--- Exercise details ---
Begin at the line containing "Calculations on a neutral Al" in the entries below and end at the line containing "of 0.140 Å."; transcribe that range exactly and nothing outside it.

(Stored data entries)
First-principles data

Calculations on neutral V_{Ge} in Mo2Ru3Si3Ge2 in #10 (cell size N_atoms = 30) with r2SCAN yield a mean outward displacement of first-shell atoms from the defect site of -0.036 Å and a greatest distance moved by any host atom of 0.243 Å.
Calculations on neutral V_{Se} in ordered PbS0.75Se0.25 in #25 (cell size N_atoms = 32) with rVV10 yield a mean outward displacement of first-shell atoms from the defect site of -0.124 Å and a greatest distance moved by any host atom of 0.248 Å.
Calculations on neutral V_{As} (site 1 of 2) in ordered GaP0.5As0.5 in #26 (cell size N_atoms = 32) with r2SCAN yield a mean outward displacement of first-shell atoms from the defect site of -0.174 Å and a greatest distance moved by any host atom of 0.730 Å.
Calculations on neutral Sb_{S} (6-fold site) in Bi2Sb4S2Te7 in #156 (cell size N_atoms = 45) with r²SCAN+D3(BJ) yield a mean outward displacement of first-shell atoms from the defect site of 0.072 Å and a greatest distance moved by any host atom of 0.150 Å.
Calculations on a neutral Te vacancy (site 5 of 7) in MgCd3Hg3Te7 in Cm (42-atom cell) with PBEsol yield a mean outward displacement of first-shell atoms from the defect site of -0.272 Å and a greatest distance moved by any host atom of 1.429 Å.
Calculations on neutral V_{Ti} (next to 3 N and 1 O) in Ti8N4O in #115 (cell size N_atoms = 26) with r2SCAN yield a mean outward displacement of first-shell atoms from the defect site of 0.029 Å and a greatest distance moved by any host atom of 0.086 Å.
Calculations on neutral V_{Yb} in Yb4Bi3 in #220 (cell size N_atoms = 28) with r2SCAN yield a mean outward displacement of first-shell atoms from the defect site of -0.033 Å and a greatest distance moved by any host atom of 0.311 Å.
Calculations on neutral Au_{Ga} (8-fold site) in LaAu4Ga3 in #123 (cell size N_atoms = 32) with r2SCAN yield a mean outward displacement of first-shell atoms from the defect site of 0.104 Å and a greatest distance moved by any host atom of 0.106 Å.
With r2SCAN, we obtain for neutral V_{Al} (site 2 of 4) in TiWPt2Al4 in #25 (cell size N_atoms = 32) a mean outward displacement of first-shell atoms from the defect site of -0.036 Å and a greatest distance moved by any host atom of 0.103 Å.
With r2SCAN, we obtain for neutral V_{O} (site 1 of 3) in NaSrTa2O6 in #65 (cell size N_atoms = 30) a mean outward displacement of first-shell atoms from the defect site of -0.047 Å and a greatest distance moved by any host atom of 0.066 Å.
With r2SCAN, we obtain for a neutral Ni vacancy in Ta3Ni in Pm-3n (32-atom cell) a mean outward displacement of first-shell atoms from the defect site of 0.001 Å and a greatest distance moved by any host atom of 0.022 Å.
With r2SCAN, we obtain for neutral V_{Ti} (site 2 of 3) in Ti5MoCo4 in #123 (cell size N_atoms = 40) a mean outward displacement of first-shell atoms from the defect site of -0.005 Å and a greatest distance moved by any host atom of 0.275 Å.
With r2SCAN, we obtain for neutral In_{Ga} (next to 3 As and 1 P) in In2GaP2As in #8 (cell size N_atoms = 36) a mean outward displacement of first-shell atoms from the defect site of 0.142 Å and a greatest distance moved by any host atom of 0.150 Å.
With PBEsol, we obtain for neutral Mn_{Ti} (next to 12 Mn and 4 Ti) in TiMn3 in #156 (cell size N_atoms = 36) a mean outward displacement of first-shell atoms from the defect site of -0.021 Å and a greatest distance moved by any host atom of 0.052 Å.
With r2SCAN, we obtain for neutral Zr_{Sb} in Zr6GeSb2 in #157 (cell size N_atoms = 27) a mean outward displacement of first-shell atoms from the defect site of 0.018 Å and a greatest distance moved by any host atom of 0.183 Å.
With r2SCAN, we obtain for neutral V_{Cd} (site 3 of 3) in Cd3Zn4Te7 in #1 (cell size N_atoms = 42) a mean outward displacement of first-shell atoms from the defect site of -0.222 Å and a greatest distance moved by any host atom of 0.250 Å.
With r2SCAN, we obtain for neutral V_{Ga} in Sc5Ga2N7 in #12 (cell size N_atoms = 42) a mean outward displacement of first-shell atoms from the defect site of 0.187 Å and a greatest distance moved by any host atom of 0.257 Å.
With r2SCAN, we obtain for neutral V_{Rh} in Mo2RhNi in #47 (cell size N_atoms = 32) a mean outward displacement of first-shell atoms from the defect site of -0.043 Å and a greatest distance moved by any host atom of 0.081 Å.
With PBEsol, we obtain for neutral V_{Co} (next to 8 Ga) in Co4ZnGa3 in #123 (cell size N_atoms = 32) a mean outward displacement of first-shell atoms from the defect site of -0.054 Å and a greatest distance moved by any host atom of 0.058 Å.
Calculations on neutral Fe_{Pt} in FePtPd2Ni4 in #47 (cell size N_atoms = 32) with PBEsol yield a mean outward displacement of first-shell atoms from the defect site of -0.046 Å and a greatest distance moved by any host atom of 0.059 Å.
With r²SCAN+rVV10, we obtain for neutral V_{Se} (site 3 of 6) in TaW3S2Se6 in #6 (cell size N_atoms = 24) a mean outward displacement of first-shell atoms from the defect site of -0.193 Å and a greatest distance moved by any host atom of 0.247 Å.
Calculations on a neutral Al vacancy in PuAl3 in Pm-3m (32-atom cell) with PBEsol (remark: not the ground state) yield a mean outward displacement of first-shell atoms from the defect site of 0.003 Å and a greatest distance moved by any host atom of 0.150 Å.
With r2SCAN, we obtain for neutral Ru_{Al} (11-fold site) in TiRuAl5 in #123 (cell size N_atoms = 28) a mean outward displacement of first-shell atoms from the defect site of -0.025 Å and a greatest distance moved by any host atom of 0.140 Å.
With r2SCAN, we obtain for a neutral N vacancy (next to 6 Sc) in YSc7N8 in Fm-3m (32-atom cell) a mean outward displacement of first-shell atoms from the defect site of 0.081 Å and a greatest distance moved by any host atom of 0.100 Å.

--- The answer ---
Calculations on a neutral Al vacancy in PuAl3 in Pm-3m (32-atom cell) with PBEsol (remark: not the ground state) yield a mean outward displacement of first-shell atoms from the defect site of 0.003 Å and a greatest distance moved by any host atom of 0.150 Å.
With r2SCAN, we obtain for neutral Ru_{Al} (11-fold site) in TiRuAl5 in #123 (cell size N_atoms = 28) a mean outward displacement of first-shell atoms from the defect site of -0.025 Å and a greatest distance moved by any host atom of 0.140 Å.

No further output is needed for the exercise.